## WORK INSTRUCTION
Your answer should be the records below, written out exactly.
START DATA SUPPLIED
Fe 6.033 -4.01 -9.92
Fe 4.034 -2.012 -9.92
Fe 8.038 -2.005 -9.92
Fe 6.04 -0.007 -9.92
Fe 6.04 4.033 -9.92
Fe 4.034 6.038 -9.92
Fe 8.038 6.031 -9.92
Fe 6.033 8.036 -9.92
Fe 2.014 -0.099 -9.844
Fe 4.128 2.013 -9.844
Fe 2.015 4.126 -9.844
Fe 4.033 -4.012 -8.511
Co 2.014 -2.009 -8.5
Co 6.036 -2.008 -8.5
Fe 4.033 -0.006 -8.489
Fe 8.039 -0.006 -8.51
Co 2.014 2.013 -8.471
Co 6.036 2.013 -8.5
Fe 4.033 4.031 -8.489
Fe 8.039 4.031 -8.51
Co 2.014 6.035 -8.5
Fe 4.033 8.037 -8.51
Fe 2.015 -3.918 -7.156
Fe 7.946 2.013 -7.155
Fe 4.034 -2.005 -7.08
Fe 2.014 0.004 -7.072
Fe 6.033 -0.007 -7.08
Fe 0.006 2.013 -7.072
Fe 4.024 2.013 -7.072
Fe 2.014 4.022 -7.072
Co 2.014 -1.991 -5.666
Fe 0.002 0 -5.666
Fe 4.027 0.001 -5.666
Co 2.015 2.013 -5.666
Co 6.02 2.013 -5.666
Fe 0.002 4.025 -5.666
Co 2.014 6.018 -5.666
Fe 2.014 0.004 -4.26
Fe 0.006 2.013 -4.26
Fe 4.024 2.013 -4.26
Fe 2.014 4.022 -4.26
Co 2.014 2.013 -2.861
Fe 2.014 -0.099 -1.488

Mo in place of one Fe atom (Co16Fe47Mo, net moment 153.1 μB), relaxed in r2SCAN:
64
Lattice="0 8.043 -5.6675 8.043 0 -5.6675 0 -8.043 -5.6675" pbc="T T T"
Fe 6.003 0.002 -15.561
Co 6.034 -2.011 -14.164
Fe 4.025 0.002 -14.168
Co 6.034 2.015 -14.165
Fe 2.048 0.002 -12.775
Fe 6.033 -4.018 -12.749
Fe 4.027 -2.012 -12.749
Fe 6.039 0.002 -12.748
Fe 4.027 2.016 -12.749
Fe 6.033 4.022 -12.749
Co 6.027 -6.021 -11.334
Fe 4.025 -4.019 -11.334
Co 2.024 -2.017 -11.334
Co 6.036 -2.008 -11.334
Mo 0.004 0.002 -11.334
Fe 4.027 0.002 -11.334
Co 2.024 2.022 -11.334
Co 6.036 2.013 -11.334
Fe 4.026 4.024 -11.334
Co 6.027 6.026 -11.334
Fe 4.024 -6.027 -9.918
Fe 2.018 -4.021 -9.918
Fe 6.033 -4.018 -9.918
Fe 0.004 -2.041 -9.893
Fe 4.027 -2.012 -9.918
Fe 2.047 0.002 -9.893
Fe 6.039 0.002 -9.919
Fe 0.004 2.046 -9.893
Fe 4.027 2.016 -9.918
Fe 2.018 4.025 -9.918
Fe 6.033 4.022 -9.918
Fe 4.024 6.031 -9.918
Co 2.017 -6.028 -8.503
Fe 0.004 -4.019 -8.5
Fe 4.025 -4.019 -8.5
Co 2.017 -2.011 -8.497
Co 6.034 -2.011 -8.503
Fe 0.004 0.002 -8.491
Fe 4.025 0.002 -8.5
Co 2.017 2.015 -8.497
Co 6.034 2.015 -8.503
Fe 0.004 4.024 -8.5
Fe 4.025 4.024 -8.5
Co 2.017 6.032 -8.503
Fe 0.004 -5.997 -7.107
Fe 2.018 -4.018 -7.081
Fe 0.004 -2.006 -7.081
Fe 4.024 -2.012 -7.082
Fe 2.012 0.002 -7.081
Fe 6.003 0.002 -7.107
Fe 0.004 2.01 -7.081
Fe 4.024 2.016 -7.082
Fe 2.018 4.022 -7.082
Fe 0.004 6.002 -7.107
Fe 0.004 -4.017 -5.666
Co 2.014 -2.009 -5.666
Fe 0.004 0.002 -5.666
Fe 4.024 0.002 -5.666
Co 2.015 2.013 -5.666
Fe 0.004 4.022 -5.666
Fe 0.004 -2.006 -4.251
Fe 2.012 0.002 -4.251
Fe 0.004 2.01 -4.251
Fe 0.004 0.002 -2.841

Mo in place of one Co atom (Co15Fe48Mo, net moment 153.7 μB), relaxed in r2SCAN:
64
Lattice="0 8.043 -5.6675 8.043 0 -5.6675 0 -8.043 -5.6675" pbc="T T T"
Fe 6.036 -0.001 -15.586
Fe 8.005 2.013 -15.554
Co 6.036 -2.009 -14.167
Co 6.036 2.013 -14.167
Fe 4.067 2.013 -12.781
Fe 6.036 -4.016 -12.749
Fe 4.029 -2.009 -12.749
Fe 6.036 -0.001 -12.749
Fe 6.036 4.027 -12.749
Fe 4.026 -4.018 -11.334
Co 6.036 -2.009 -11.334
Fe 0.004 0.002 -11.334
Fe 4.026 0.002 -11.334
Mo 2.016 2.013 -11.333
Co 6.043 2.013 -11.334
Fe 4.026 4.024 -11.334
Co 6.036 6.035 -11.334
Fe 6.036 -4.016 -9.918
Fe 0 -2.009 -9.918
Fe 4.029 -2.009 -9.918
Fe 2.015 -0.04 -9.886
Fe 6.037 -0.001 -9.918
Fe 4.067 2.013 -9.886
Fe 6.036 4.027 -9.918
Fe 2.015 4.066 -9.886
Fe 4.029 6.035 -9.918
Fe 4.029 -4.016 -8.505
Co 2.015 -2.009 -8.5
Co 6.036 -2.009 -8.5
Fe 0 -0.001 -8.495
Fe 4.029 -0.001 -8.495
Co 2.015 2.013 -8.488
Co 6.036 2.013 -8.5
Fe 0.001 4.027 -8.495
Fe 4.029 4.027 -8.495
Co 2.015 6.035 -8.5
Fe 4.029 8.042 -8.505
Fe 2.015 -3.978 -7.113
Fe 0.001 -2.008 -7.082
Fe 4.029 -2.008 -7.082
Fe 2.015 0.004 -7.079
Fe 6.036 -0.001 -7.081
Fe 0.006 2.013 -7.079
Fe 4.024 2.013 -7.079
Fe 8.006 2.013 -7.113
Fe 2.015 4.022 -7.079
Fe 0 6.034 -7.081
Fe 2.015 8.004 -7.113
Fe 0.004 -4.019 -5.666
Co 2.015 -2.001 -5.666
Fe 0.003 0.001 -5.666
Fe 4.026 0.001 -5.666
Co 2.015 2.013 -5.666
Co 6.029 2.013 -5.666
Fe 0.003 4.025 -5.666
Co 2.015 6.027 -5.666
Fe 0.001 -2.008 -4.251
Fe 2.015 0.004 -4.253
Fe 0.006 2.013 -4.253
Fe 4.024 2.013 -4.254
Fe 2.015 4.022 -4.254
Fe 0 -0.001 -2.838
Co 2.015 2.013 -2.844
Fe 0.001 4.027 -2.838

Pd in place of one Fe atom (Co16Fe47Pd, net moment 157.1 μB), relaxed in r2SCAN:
END DATA SUPPLIED
## COMPLETED EXERCISE
Fe 6.033 -4.01 -9.92
Fe 4.034 -2.012 -9.92
Fe 8.038 -2.005 -9.92
Fe 6.04 -0.007 -9.92
Fe 6.04 4.033 -9.92
Fe 4.034 6.038 -9.92
Fe 8.038 6.031 -9.92
Fe 6.033 8.036 -9.92
Fe 2.014 -0.099 -9.844
Fe 4.128 2.013 -9.844
Fe 2.015 4.126 -9.844
Fe 4.033 -4.012 -8.511
Co 2.014 -2.009 -8.5
Co 6.036 -2.008 -8.5
Fe 4.033 -0.006 -8.489
Fe 8.039 -0.006 -8.51
Co 2.014 2.013 -8.471
Co 6.036 2.013 -8.5
Fe 4.033 4.031 -8.489
Fe 8.039 4.031 -8.51
Co 2.014 6.035 -8.5
Fe 4.033 8.037 -8.51
Fe 2.015 -3.918 -7.156
Fe 7.946 2.013 -7.155
Fe 4.034 -2.005 -7.08
Fe 2.014 0.004 -7.072
Fe 6.033 -0.007 -7.08
Fe 0.006 2.013 -7.072
Fe 4.024 2.013 -7.072
Fe 2.014 4.022 -7.072
Co 2.014 -1.991 -5.666
Fe 0.002 0 -5.666
Fe 4.027 0.001 -5.666
Co 2.015 2.013 -5.666
Co 6.02 2.013 -5.666
Fe 0.002 4.025 -5.666
Co 2.014 6.018 -5.666
Fe 2.014 0.004 -4.26
Fe 0.006 2.013 -4.26
Fe 4.024 2.013 -4.26
Fe 2.014 4.022 -4.26
Co 2.014 2.013 -2.861
Fe 2.014 -0.099 -1.488

Mo in place of one Fe atom (Co16Fe47Mo, net moment 153.1 μB), relaxed in r2SCAN:
64
Lattice="0 8.043 -5.6675 8.043 0 -5.6675 0 -8.043 -5.6675" pbc="T T T"
Fe 6.003 0.002 -15.561
Co 6.034 -2.011 -14.164
Fe 4.025 0.002 -14.168
Co 6.034 2.015 -14.165
Fe 2.048 0.002 -12.775
Fe 6.033 -4.018 -12.749
Fe 4.027 -2.012 -12.749
Fe 6.039 0.002 -12.748
Fe 4.027 2.016 -12.749
Fe 6.033 4.022 -12.749
Co 6.027 -6.021 -11.334
Fe 4.025 -4.019 -11.334
Co 2.024 -2.017 -11.334
Co 6.036 -2.008 -11.334
Mo 0.004 0.002 -11.334
Fe 4.027 0.002 -11.334
Co 2.024 2.022 -11.334
Co 6.036 2.013 -11.334
Fe 4.026 4.024 -11.334
Co 6.027 6.026 -11.334
Fe 4.024 -6.027 -9.918
Fe 2.018 -4.021 -9.918
Fe 6.033 -4.018 -9.918
Fe 0.004 -2.041 -9.893
Fe 4.027 -2.012 -9.918
Fe 2.047 0.002 -9.893
Fe 6.039 0.002 -9.919
Fe 0.004 2.046 -9.893
Fe 4.027 2.016 -9.918
Fe 2.018 4.025 -9.918
Fe 6.033 4.022 -9.918
Fe 4.024 6.031 -9.918
Co 2.017 -6.028 -8.503
Fe 0.004 -4.019 -8.5
Fe 4.025 -4.019 -8.5
Co 2.017 -2.011 -8.497
Co 6.034 -2.011 -8.503
Fe 0.004 0.002 -8.491
Fe 4.025 0.002 -8.5
Co 2.017 2.015 -8.497
Co 6.034 2.015 -8.503
Fe 0.004 4.024 -8.5
Fe 4.025 4.024 -8.5
Co 2.017 6.032 -8.503
Fe 0.004 -5.997 -7.107
Fe 2.018 -4.018 -7.081
Fe 0.004 -2.006 -7.081
Fe 4.024 -2.012 -7.082
Fe 2.012 0.002 -7.081
Fe 6.003 0.002 -7.107
Fe 0.004 2.01 -7.081
Fe 4.024 2.016 -7.082
Fe 2.018 4.022 -7.082
Fe 0.004 6.002 -7.107
Fe 0.004 -4.017 -5.666
Co 2.014 -2.009 -5.666
Fe 0.004 0.002 -5.666
Fe 4.024 0.002 -5.666
Co 2.015 2.013 -5.666
Fe 0.004 4.022 -5.666
Fe 0.004 -2.006 -4.251
Fe 2.012 0.002 -4.251
Fe 0.004 2.01 -4.251
Fe 0.004 0.002 -2.841

Mo in place of one Co atom (Co15Fe48Mo, net moment 153.7 μB), relaxed in r2SCAN:
64
Lattice="0 8.043 -5.6675 8.043 0 -5.6675 0 -8.043 -5.6675" pbc="T T T"
Fe 6.036 -0.001 -15.586
Fe 8.005 2.013 -15.554
Co 6.036 -2.009 -14.167
Co 6.036 2.013 -14.167
Fe 4.067 2.013 -12.781
Fe 6.036 -4.016 -12.749
Fe 4.029 -2.009 -12.749
Fe 6.036 -0.001 -12.749
Fe 6.036 4.027 -12.749
Fe 4.026 -4.018 -11.334
Co 6.036 -2.009 -11.334
Fe 0.004 0.002 -11.334
Fe 4.026 0.002 -11.334
Mo 2.016 2.013 -11.333
Co 6.043 2.013 -11.334
Fe 4.026 4.024 -11.334
Co 6.036 6.035 -11.334
Fe 6.036 -4.016 -9.918
Fe 0 -2.009 -9.918
Fe 4.029 -2.009 -9.918
Fe 2.015 -0.04 -9.886
Fe 6.037 -0.001 -9.918
Fe 4.067 2.013 -9.886
Fe 6.036 4.027 -9.918
Fe 2.015 4.066 -9.886
Fe 4.029 6.035 -9.918
Fe 4.029 -4.016 -8.505
Co 2.015 -2.009 -8.5
Co 6.036 -2.009 -8.5
Fe 0 -0.001 -8.495
Fe 4.029 -0.001 -8.495
Co 2.015 2.013 -8.488
Co 6.036 2.013 -8.5
Fe 0.001 4.027 -8.495
Fe 4.029 4.027 -8.495
Co 2.015 6.035 -8.5
Fe 4.029 8.042 -8.505
Fe 2.015 -3.978 -7.113
Fe 0.001 -2.008 -7.082
Fe 4.029 -2.008 -7.082
Fe 2.015 0.004 -7.079
Fe 6.036 -0.001 -7.081
Fe 0.006 2.013 -7.079
Fe 4.024 2.013 -7.079
Fe 8.006 2.013 -7.113
Fe 2.015 4.022 -7.079
Fe 0 6.034 -7.081
Fe 2.015 8.004 -7.113
Fe 0.004 -4.019 -5.666
Co 2.015 -2.001 -5.666
Fe 0.003 0.001 -5.666
Fe 4.026 0.001 -5.666
Co 2.015 2.013 -5.666
Co 6.029 2.013 -5.666
Fe 0.003 4.025 -5.666
Co 2.015 6.027 -5.666
Fe 0.001 -2.008 -4.251
Fe 2.015 0.004 -4.253
Fe 0.006 2.013 -4.253
Fe 4.024 2.013 -4.254
Fe 2.015 4.022 -4.254
Fe 0 -0.001 -2.838
Co 2.015 2.013 -2.844
Fe 0.001 4.027 -2.838

Pd in place of one Fe atom (Co16Fe47Pd, net moment 157.1 μB), relaxed in r2SCAN:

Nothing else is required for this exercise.